> [WORK ORDER]:
Lines outside the range are not wanted. Give again exactly the lines between the line holding "Crystal & Symmetry" and the line holding "out & 1.1 \\", inclusive, from the listing below.

> [SUPPLIED MATERIAL]:
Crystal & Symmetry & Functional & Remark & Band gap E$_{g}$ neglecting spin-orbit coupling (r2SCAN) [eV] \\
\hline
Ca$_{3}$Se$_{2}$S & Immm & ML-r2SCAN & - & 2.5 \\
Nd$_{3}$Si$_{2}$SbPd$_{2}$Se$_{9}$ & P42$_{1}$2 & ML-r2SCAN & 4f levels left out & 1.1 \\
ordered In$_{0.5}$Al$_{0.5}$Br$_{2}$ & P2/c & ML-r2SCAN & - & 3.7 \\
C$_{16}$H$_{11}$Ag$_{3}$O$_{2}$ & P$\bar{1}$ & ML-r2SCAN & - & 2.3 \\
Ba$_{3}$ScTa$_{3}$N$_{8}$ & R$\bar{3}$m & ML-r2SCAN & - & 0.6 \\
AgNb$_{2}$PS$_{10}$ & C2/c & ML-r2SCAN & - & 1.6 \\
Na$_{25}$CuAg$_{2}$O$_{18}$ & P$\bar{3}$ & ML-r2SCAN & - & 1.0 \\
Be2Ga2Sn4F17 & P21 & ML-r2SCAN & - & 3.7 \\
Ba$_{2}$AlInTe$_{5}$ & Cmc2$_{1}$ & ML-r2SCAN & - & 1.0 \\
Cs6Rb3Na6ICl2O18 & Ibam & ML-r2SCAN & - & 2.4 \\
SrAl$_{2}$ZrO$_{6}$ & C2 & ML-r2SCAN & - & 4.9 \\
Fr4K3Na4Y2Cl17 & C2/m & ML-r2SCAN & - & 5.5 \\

---

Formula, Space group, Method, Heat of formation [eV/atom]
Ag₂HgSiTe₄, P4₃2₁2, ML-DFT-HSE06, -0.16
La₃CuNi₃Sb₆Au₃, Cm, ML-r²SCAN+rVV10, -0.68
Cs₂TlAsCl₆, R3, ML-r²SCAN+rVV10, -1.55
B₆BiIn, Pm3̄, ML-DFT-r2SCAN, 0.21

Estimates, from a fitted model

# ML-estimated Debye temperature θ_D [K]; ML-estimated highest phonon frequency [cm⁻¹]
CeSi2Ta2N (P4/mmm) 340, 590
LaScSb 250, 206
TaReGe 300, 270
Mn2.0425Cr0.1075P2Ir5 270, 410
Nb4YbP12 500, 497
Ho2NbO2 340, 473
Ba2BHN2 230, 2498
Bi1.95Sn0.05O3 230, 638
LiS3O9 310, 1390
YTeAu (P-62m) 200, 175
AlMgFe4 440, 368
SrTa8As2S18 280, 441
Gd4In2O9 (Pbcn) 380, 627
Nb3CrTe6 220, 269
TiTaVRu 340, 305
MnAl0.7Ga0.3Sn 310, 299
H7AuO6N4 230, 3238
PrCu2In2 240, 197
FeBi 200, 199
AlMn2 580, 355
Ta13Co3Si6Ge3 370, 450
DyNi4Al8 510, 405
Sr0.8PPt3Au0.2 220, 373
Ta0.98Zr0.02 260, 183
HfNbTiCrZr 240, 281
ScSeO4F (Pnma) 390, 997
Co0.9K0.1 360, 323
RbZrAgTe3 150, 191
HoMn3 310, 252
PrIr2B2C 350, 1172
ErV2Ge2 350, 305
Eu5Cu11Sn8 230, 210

> [RESULT BELOW]:
Crystal & Symmetry & Functional & Remark & Band gap E$_{g}$ neglecting spin-orbit coupling (r2SCAN) [eV] \\
\hline
Ca$_{3}$Se$_{2}$S & Immm & ML-r2SCAN & - & 2.5 \\
Nd$_{3}$Si$_{2}$SbPd$_{2}$Se$_{9}$ & P42$_{1}$2 & ML-r2SCAN & 4f levels left out & 1.1 \\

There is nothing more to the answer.